Instructions to follow:
From the data below, set down exactly the lines between the one holding "Mo 9.807 3.562 11.047" and the one holding "Si 6.865 4.966 13.022", inclusive, and no others.

Material for this exercise:

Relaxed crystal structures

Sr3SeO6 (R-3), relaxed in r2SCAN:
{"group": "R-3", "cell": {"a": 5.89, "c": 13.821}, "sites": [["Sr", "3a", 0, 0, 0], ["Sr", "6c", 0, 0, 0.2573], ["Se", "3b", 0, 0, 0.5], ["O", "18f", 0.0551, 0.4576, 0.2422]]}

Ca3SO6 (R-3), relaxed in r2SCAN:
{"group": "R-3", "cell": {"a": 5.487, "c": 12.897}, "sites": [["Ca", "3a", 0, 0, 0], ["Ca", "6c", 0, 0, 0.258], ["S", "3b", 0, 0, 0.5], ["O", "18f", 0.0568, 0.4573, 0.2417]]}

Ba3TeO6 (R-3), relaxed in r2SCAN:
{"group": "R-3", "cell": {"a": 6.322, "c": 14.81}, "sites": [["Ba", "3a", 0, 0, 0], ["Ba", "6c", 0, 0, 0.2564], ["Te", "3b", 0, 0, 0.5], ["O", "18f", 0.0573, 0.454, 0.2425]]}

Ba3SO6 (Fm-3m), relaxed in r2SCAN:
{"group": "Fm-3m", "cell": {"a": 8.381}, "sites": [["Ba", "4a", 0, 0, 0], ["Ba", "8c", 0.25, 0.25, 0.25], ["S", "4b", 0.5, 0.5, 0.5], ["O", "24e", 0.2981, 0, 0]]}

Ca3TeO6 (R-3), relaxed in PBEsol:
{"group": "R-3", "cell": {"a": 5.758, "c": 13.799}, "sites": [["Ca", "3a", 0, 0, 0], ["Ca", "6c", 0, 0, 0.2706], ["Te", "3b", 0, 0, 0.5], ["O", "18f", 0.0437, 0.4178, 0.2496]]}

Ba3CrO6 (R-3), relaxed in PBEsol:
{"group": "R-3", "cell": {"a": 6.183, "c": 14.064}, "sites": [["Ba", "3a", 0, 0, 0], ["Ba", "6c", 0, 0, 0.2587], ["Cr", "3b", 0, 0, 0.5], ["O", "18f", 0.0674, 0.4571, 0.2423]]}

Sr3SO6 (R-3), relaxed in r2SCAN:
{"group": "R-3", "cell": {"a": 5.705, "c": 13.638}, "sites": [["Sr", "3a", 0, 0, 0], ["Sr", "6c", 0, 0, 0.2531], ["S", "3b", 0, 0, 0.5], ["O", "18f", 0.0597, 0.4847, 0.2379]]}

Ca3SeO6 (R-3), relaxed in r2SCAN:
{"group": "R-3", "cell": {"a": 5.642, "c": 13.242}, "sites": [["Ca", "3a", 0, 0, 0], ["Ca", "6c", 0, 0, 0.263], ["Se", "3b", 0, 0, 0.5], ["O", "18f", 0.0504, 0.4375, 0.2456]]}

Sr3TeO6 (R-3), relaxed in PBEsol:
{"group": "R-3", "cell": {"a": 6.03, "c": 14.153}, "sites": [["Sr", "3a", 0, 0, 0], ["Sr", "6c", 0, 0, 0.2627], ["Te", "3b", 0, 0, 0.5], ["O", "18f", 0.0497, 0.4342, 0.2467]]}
---
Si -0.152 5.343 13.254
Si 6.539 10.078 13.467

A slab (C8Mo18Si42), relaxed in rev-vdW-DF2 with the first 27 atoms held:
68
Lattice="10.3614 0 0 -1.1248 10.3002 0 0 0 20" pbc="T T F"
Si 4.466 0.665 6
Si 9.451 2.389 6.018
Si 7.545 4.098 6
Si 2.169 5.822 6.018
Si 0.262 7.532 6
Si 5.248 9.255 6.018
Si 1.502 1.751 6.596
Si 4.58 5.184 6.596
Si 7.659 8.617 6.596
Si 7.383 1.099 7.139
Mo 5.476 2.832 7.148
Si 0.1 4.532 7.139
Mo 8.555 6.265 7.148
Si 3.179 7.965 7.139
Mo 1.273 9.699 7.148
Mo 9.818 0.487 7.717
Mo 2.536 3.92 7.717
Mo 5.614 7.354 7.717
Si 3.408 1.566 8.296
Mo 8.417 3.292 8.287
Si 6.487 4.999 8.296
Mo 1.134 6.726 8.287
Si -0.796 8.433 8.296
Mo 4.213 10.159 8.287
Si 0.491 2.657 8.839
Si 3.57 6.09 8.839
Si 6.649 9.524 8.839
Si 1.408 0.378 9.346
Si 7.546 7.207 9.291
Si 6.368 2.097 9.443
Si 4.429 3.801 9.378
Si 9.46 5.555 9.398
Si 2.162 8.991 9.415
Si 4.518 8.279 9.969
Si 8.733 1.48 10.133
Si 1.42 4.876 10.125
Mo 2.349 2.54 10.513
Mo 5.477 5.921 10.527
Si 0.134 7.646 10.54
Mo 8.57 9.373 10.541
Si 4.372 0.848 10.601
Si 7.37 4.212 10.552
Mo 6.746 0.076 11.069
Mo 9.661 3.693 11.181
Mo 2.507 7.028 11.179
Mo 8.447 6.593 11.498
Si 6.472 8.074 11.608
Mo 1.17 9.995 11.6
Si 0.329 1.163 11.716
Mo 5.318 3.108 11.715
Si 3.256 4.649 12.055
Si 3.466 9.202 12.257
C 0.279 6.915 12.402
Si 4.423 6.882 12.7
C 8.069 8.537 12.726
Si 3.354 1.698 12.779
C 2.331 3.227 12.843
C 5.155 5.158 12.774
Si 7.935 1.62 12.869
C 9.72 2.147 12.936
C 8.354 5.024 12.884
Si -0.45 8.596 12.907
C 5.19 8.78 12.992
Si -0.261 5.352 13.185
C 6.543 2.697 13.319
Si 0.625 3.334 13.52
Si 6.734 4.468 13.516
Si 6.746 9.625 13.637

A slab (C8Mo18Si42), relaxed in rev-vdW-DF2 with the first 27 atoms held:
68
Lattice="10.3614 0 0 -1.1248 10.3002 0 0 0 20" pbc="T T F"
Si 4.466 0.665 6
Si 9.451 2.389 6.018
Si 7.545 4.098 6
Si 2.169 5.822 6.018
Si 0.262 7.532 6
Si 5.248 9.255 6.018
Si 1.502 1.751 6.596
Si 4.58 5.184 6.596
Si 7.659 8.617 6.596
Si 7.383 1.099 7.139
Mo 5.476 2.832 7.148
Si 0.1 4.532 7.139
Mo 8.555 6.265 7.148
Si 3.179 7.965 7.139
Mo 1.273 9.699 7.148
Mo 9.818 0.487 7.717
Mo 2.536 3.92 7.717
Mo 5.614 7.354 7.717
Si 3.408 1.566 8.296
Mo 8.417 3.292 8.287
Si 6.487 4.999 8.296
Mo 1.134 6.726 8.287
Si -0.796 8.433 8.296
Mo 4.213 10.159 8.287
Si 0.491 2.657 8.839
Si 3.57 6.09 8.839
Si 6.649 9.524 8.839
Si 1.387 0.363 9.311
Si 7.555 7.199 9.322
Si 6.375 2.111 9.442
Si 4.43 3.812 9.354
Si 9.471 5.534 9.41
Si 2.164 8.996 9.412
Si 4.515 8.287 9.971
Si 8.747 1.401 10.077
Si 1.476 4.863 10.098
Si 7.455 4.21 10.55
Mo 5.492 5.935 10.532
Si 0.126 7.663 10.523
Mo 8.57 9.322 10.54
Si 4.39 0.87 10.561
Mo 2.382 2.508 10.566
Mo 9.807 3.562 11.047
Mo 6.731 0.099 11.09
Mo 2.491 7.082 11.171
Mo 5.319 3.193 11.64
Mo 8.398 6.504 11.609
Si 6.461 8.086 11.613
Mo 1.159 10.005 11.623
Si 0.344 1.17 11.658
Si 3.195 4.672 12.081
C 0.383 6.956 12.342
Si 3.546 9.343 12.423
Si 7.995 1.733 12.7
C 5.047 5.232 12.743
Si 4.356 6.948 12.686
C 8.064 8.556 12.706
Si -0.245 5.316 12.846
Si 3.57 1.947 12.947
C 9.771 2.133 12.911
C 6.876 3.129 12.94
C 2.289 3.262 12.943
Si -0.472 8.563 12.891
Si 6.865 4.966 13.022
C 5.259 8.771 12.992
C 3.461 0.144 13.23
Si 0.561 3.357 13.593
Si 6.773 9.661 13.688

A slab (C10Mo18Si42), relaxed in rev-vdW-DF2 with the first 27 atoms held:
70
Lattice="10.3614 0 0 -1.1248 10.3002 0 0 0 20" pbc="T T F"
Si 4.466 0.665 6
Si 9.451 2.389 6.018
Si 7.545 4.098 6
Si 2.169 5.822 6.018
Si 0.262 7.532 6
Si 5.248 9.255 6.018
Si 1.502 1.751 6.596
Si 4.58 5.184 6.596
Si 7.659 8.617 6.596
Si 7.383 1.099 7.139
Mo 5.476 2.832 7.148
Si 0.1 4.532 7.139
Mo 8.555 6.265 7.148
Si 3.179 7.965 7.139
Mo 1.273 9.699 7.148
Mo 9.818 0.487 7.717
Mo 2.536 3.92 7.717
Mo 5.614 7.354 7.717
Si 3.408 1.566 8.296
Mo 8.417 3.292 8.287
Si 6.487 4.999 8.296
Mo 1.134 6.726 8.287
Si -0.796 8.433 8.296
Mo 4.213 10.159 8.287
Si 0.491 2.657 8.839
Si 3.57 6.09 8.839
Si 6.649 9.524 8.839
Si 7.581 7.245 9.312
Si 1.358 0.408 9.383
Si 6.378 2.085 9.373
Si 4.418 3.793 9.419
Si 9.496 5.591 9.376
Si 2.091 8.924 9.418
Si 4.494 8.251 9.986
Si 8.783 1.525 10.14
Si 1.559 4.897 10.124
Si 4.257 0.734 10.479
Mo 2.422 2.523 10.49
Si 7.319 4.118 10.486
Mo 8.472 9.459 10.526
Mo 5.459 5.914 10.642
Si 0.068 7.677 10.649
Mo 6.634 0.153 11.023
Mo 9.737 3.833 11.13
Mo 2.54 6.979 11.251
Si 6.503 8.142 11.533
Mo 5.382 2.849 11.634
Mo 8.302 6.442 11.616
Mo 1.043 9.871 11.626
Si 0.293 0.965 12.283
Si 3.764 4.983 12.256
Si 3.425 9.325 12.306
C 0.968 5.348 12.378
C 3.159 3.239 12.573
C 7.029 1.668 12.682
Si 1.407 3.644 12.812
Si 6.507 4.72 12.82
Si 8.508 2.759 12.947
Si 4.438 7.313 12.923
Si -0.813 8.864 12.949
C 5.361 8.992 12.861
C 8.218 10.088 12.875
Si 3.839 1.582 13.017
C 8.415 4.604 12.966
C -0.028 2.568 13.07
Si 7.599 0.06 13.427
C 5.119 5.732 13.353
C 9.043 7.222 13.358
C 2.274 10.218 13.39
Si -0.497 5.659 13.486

Task result:
Mo 9.807 3.562 11.047
Mo 6.731 0.099 11.09
Mo 2.491 7.082 11.171
Mo 5.319 3.193 11.64
Mo 8.398 6.504 11.609
Si 6.461 8.086 11.613
Mo 1.159 10.005 11.623
Si 0.344 1.17 11.658
Si 3.195 4.672 12.081
C 0.383 6.956 12.342
Si 3.546 9.343 12.423
Si 7.995 1.733 12.7
C 5.047 5.232 12.743
Si 4.356 6.948 12.686
C 8.064 8.556 12.706
Si -0.245 5.316 12.846
Si 3.57 1.947 12.947
C 9.771 2.133 12.911
C 6.876 3.129 12.94
C 2.289 3.262 12.943
Si -0.472 8.563 12.891
Si 6.865 4.966 13.022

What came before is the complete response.